→ Exercise details
From the entries below, copy exactly the lines from the one that contains "Br 0.188 0.790 0.718" through the one that contains "Br 0.289 0.048 0.970", both included, and only those.

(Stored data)
::::::::::

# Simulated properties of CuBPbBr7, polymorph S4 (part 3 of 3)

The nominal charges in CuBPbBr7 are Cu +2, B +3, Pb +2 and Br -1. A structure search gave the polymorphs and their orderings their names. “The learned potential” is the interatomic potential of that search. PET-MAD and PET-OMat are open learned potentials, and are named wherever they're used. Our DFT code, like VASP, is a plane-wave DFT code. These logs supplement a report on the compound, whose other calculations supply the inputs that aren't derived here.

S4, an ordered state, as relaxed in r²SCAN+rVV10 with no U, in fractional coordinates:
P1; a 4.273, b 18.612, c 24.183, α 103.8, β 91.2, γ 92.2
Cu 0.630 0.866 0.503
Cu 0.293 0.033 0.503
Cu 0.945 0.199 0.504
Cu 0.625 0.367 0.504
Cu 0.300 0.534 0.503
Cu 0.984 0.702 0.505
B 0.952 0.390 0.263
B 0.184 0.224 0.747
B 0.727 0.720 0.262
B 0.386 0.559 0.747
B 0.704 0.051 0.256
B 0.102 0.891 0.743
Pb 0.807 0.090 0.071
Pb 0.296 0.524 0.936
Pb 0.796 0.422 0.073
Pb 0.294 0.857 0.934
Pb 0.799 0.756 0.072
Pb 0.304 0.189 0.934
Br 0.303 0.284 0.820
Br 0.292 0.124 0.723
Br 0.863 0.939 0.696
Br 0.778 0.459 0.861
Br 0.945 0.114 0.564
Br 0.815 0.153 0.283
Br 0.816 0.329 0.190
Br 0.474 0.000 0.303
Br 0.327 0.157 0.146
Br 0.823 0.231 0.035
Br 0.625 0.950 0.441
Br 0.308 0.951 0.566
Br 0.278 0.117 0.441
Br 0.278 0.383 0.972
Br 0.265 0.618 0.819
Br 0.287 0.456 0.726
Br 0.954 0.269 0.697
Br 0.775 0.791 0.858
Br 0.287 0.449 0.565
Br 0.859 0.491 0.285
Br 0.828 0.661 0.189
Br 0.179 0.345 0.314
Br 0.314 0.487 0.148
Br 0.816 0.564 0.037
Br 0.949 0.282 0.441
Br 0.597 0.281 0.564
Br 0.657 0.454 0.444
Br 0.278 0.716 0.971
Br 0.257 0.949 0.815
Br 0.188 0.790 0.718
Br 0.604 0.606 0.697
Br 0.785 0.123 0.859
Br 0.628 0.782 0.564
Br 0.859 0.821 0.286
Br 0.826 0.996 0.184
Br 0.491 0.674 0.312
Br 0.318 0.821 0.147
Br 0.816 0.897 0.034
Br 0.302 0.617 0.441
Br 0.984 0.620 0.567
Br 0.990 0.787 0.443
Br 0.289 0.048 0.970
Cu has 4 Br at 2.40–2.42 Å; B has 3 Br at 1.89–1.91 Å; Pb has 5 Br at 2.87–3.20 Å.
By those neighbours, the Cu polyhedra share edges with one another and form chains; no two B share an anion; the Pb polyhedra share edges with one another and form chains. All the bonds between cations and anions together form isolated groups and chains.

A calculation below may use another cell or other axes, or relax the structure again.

::::::::::

→ Written solution
Br 0.188 0.790 0.718
Br 0.604 0.606 0.697
Br 0.785 0.123 0.859
Br 0.628 0.782 0.564
Br 0.859 0.821 0.286
Br 0.826 0.996 0.184
Br 0.491 0.674 0.312
Br 0.318 0.821 0.147
Br 0.816 0.897 0.034
Br 0.302 0.617 0.441
Br 0.984 0.620 0.567
Br 0.990 0.787 0.443
Br 0.289 0.048 0.970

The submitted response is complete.